Go to the line holding "[PET-MAD-S 1.6 (machine-learned" in the entries below and write out exactly every line down to and including the line holding "[DFT (r2SCAN)] BaVO2H".
__________
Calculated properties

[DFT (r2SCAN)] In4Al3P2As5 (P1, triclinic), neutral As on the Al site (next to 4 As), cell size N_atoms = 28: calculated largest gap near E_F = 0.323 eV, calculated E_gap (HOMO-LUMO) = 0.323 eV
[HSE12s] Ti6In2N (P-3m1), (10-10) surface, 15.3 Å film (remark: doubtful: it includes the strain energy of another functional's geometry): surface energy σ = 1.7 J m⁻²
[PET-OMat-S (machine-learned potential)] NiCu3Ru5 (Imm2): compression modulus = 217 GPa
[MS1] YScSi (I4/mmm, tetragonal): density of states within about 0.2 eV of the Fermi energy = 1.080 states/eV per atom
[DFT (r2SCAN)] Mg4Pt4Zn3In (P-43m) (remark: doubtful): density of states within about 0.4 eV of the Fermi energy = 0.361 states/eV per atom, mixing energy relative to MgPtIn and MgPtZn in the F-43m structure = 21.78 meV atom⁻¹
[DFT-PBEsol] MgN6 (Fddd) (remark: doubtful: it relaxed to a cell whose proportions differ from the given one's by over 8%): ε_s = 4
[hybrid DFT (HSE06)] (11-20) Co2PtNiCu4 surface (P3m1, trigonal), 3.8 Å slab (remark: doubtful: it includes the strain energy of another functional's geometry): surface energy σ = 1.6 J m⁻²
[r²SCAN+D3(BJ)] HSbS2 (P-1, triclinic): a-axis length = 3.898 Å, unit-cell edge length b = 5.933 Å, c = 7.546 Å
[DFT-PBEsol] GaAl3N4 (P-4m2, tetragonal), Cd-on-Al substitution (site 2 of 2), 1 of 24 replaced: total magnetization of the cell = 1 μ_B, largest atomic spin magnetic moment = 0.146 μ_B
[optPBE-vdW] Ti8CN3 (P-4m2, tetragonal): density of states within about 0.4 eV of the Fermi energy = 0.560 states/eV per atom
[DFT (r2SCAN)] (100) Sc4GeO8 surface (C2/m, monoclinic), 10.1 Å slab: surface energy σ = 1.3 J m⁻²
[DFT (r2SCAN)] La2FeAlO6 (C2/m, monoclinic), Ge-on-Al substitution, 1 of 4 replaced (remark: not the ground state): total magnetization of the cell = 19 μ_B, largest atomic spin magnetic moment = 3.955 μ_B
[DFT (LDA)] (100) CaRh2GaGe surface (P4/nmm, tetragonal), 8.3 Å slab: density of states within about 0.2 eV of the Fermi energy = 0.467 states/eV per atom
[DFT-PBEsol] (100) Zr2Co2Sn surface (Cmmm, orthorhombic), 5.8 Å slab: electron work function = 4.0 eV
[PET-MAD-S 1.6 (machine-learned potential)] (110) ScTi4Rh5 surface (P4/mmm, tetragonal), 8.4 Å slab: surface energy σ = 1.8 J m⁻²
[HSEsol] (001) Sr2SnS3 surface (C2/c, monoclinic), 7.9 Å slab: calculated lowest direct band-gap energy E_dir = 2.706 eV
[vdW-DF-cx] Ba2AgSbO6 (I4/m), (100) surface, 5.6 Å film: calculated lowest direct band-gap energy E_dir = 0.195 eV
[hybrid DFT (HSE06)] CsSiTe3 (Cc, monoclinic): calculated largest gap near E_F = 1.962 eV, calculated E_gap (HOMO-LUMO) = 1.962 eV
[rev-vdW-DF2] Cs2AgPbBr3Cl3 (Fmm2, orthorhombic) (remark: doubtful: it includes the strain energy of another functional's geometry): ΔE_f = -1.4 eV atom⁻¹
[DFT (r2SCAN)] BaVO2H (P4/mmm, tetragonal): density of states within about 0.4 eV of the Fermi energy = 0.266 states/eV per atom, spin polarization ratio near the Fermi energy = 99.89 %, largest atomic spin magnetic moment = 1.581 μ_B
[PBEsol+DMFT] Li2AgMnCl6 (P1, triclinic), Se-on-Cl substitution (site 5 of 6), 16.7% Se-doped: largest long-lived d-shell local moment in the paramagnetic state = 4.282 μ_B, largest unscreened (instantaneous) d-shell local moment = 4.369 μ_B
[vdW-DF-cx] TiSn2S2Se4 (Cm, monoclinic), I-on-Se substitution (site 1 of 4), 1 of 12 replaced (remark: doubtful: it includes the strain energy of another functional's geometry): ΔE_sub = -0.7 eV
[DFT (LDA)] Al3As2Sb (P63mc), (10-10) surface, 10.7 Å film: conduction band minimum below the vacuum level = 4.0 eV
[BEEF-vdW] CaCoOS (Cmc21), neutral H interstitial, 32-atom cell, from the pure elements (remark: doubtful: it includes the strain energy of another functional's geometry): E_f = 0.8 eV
__________
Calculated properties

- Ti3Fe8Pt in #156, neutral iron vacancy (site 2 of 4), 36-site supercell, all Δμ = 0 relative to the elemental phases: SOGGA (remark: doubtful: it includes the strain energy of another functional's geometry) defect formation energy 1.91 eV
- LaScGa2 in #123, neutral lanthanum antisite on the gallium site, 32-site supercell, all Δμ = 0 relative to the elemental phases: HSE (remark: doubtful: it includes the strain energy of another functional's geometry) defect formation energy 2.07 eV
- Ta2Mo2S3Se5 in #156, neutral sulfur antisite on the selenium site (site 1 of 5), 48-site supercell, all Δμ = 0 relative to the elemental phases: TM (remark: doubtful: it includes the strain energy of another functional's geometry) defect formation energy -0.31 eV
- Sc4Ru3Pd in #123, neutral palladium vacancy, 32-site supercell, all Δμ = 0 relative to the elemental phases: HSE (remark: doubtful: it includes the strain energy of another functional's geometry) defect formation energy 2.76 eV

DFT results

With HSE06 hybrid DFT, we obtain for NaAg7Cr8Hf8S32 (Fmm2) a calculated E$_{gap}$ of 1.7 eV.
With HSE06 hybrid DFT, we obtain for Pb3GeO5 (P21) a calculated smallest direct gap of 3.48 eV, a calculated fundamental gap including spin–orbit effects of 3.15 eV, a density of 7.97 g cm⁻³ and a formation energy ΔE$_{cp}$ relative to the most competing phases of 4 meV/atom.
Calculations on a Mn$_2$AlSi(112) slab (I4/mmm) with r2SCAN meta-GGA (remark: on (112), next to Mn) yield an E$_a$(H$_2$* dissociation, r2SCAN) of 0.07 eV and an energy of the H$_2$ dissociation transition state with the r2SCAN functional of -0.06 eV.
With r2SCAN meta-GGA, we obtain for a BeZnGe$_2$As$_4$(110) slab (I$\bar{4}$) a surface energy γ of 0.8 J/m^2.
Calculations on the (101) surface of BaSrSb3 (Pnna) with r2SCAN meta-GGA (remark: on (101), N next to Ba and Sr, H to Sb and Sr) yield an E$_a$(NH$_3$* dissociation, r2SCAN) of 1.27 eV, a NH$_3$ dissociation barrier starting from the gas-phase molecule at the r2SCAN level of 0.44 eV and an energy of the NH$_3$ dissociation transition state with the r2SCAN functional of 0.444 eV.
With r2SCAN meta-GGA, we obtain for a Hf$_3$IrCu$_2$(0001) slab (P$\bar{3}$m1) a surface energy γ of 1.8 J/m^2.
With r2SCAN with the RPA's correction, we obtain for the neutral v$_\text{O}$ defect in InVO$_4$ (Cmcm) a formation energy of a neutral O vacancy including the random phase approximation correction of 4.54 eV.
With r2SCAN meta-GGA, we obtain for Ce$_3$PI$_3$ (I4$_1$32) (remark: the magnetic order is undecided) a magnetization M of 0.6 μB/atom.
__________
▶ _Exercise answer_
[PET-MAD-S 1.6 (machine-learned potential)] (110) ScTi4Rh5 surface (P4/mmm, tetragonal), 8.4 Å slab: surface energy σ = 1.8 J m⁻²
[HSEsol] (001) Sr2SnS3 surface (C2/c, monoclinic), 7.9 Å slab: calculated lowest direct band-gap energy E_dir = 2.706 eV
[vdW-DF-cx] Ba2AgSbO6 (I4/m), (100) surface, 5.6 Å film: calculated lowest direct band-gap energy E_dir = 0.195 eV
[hybrid DFT (HSE06)] CsSiTe3 (Cc, monoclinic): calculated largest gap near E_F = 1.962 eV, calculated E_gap (HOMO-LUMO) = 1.962 eV
[rev-vdW-DF2] Cs2AgPbBr3Cl3 (Fmm2, orthorhombic) (remark: doubtful: it includes the strain energy of another functional's geometry): ΔE_f = -1.4 eV atom⁻¹
[DFT (r2SCAN)] BaVO2H (P4/mmm, tetragonal): density of states within about 0.4 eV of the Fermi energy = 0.266 states/eV per atom, spin polarization ratio near the Fermi energy = 99.89 %, largest atomic spin magnetic moment = 1.581 μ_B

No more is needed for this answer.